#### PROBLEM:
Copy each line of the following data that contains "orthorhombic".

#### DATA TO PROCESS:

== Segment start ==

Machine-learning estimates (not calculations):

[ML-DFT-r2SCAN] Co5Al4Si in P4/mmm: Drude plasma energy ħΩ_p = 4.18 eV
[ML-DFT-r2SCAN] orthorhombic CaZr5Pd6 in Immm: Drude plasma energy ħΩ_p = 3.53 eV
[an ML model of the bands' velocities (r2SCAN, with PBEsol's spin-orbit correction)] Ca4GaFeTe6Au4 in I-42m: Drude plasma frequency calculated with r2SCAN = 1.46 eV
[ML-DFT-r2SCAN] orthorhombic Zr2Rh3Si4 in Cmce: Drude plasma energy ħΩ_p = 2.81 eV
[ML-DFT-r2SCAN] orthorhombic CuAu2Al2 in Cmc21: Drude plasma energy ħΩ_p = 5.40 eV
[ML-DFT-r2SCAN] orthorhombic Ni3Mg2Si4 in Imm2: Drude plasma frequency calculated with r2SCAN = 4.87 eV
[ML-DFT-r2SCAN] cubic Sc5Ni4As8AuS4 in F-43m: Drude plasma energy ħΩ_p = 2.47 eV
[ML-DFT-r2SCAN] rhombohedral Sc2Zn3Ni18Sn5 in R-3m: Drude plasma energy ħΩ_p = 2.61 eV
[ML-DFT-r2SCAN] tetragonal Y5Pt2Au in I4/mcm: Drude plasma energy ħΩ_p = 2.20 eV
[ML-r2SCAN+rVV10, from the Fermi surface] AuZr3S6 in P-3m1: average unscreened plasma frequency = 2.58 eV
[ML-DFT-r2SCAN] hexagonal Al6In10Fe3Sn3Te6 in P-62m: Drude plasma energy ħΩ_p = 1.80 eV
[ML-DFT-r2SCAN] Pt7Ga2Sn in I4/mmm: Drude plasma energy ħΩ_p = 3.93 eV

== Segment end ==

#### ANSWER SPACE:
[ML-DFT-r2SCAN] orthorhombic CaZr5Pd6 in Immm: Drude plasma energy ħΩ_p = 3.53 eV
[ML-DFT-r2SCAN] orthorhombic Zr2Rh3Si4 in Cmce: Drude plasma energy ħΩ_p = 2.81 eV
[ML-DFT-r2SCAN] orthorhombic CuAu2Al2 in Cmc21: Drude plasma energy ħΩ_p = 5.40 eV
[ML-DFT-r2SCAN] orthorhombic Ni3Mg2Si4 in Imm2: Drude plasma frequency calculated with r2SCAN = 4.87 eV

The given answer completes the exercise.